_Directions_.
From the records below, extract only the lines running from the line with "[LAK] W on Al's" to the line with "[DFT (r2SCAN)] O", both lines included, reproducing them exactly.

_Material for this exercise_.
* * *

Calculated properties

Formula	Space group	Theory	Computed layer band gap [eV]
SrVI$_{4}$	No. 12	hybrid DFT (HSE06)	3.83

* * *

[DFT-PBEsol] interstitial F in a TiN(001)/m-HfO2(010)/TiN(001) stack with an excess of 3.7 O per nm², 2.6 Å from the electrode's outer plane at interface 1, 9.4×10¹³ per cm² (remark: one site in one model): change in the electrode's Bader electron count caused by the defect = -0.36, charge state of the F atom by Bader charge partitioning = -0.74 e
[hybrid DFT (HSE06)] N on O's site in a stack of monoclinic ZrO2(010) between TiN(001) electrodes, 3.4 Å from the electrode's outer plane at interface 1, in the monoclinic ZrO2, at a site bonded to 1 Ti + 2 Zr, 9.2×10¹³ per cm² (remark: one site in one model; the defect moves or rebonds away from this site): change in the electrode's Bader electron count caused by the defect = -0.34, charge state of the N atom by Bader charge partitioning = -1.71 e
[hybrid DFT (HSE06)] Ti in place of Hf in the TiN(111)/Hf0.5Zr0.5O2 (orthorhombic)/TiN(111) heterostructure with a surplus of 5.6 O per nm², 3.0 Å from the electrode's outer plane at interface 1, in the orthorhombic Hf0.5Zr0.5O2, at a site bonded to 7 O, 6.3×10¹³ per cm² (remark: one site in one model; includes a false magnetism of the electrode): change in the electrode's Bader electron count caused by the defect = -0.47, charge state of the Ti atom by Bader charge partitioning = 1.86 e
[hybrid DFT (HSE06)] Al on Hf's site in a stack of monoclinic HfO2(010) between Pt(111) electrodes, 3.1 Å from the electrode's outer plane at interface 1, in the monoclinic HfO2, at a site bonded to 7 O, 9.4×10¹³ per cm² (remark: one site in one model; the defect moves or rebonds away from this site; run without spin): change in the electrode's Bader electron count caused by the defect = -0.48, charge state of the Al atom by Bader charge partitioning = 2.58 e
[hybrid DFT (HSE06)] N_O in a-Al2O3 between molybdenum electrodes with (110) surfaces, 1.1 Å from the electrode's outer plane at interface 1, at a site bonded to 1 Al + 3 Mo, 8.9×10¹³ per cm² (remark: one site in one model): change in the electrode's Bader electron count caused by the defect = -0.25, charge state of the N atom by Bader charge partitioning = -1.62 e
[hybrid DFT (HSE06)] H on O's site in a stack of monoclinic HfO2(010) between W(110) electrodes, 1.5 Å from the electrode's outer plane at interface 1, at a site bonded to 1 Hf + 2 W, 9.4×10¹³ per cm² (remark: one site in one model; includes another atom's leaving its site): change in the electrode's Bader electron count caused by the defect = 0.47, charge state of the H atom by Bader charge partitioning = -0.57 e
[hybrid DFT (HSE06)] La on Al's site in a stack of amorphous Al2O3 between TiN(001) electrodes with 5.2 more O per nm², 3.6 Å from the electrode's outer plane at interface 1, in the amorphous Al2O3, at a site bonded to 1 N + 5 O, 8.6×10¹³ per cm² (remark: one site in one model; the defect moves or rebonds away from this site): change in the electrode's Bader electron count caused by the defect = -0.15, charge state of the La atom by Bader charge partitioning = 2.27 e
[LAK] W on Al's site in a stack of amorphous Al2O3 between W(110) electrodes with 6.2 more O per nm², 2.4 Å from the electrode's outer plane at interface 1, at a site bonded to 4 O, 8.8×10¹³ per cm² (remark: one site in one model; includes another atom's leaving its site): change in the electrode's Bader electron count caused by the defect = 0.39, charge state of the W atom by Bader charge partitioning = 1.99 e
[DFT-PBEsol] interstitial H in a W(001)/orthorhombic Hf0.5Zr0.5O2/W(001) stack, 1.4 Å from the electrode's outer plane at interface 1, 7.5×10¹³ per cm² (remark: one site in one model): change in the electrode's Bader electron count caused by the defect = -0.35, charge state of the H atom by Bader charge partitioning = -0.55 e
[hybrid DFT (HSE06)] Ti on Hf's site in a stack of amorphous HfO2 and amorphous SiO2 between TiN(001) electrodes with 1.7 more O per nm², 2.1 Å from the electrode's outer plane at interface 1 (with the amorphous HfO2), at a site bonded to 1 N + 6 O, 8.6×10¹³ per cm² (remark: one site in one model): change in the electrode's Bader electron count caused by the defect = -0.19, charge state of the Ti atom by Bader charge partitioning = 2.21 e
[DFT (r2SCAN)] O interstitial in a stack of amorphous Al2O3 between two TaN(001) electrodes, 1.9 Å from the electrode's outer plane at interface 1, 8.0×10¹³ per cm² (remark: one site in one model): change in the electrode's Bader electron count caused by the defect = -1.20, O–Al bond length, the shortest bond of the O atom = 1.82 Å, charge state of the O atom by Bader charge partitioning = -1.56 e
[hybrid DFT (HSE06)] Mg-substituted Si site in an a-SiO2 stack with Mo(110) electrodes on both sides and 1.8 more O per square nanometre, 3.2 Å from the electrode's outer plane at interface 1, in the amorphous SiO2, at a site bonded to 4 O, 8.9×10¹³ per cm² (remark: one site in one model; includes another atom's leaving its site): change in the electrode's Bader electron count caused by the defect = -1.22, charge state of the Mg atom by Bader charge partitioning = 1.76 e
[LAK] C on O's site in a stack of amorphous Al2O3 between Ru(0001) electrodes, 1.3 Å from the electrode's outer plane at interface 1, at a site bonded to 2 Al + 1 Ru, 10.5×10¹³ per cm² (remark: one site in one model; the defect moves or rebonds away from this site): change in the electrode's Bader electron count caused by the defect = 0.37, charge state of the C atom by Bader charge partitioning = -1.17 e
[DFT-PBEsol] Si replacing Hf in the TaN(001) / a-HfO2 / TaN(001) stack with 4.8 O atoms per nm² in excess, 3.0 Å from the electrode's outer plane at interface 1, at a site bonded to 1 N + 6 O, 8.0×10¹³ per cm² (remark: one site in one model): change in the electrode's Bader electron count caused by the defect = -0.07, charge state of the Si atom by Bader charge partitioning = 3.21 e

* * *

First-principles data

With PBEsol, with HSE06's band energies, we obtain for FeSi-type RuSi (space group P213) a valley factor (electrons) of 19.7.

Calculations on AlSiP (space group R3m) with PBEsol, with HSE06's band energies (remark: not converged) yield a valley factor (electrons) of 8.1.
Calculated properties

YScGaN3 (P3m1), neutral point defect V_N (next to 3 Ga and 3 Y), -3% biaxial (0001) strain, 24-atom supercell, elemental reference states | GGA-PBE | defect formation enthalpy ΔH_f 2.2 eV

* * *

_Result of this exercise_.
[LAK] W on Al's site in a stack of amorphous Al2O3 between W(110) electrodes with 6.2 more O per nm², 2.4 Å from the electrode's outer plane at interface 1, at a site bonded to 4 O, 8.8×10¹³ per cm² (remark: one site in one model; includes another atom's leaving its site): change in the electrode's Bader electron count caused by the defect = 0.39, charge state of the W atom by Bader charge partitioning = 1.99 e
[DFT-PBEsol] interstitial H in a W(001)/orthorhombic Hf0.5Zr0.5O2/W(001) stack, 1.4 Å from the electrode's outer plane at interface 1, 7.5×10¹³ per cm² (remark: one site in one model): change in the electrode's Bader electron count caused by the defect = -0.35, charge state of the H atom by Bader charge partitioning = -0.55 e
[hybrid DFT (HSE06)] Ti on Hf's site in a stack of amorphous HfO2 and amorphous SiO2 between TiN(001) electrodes with 1.7 more O per nm², 2.1 Å from the electrode's outer plane at interface 1 (with the amorphous HfO2), at a site bonded to 1 N + 6 O, 8.6×10¹³ per cm² (remark: one site in one model): change in the electrode's Bader electron count caused by the defect = -0.19, charge state of the Ti atom by Bader charge partitioning = 2.21 e
[DFT (r2SCAN)] O interstitial in a stack of amorphous Al2O3 between two TaN(001) electrodes, 1.9 Å from the electrode's outer plane at interface 1, 8.0×10¹³ per cm² (remark: one site in one model): change in the electrode's Bader electron count caused by the defect = -1.20, O–Al bond length, the shortest bond of the O atom = 1.82 Å, charge state of the O atom by Bader charge partitioning = -1.56 e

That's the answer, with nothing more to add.